*Action item*:
Do any lines in the data below contain "rhombohedral"? If so, copy every one of them.

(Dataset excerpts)
compound  space group  case  functional  result  measured
rhombohedral Nb3CrC3  R3m, No. 160  +1.5% isotropic strain within the (0001) plane  WC  DOS near E_F (about ±0.2 eV) 0.378 states/eV per atom  -
Ca2Au4GaGe3  P-4m2  -  PBEsol+SOC  DOS near E_F (about ±0.2 eV) 0.399 states/eV per atom  -
rhombohedral Y2Hf2Rh3  R-3m, No. 166  -  r²SCAN  DOS near E_F (about ±0.2 eV) 0.458 states/eV per atom  -
orthorhombic Rh5Cu2  Immm, No. 71  uniaxial [001] strain of +2.4%  HSE12s  DOS near E_F (about ±0.2 eV) 0.710 states/eV per atom; total energy per atom referenced to zero strain 5.280 meV per atom; uniaxial stress (tension positive) 5.227 GPa  -
HfZr2NiSi4  Pm  -  MS2  DOS near E_F (about ±0.2 eV) 0.524 states/eV per atom  -
cubic Zr3Mo5  Im-3m, No. 229  -  LDA  DOS near E_F (about ±0.2 eV) 1.137 states/eV per atom  -
CmPt2  Fd-3m  -  r²SCAN  DOS near E_F (about ±0.2 eV) 0.390 states/eV per atom; spin polarisation near the Fermi level 21.45 %; maximum spin magnetic moment on a single atom 6.587 Bohr magnetons  -
tetragonal HfTa2Ge2  P4/mbm, No. 127  uniaxial [110] strain of -1%  r²SCAN+SOC  DOS near E_F (about ±0.2 eV) 0.220 states/eV per atom  -
delafossite PdCoO2  R-3m, No. 166  +1.5% [1-100]/[0001] shear strain  rev-vdW-DF2  DOS near E_F (about ±0.2 eV) 0.180 states/eV per atom; mean magnitude of the group velocity on the Fermi surface 4.830 10⁵ m/s; total energy per atom referenced to zero strain 0.399 meV per atom; stress in shear 0.819 GPa  -
TiAl3-type VPt3  -  uniaxial [001] strain of -2%  GGA-PBEsol  DOS near E_F (about ±0.2 eV) 0.952 states/eV per atom; mean magnitude of the group velocity on the Fermi surface 2.939 10⁵ m/s; spin polarisation near the Fermi level 20.63 %; maximum spin magnetic moment on a single atom 0.329 Bohr magnetons; total energy per atom referenced to zero strain 3.917 meV per atom; uniaxial stress (tension positive) -4.304 GPa  unstrained VPt3 (phase not stated): ordered moment = 1 μB (for V, 1.7 K, atomically ordered)
hexagonal V2GaB  P63/mmc, No. 194  -  BEEF-vdW  DOS near E_F (about ±0.2 eV) 0.386 states/eV per atom  -
Pt2AgCu4  R3m  -  BEEF-vdW  DOS near E_F (about ±0.2 eV) 0.340 states/eV per atom  -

*Problem solution*:
rhombohedral Nb3CrC3  R3m, No. 160  +1.5% isotropic strain within the (0001) plane  WC  DOS near E_F (about ±0.2 eV) 0.378 states/eV per atom  -
rhombohedral Y2Hf2Rh3  R-3m, No. 166  -  r²SCAN  DOS near E_F (about ±0.2 eV) 0.458 states/eV per atom  -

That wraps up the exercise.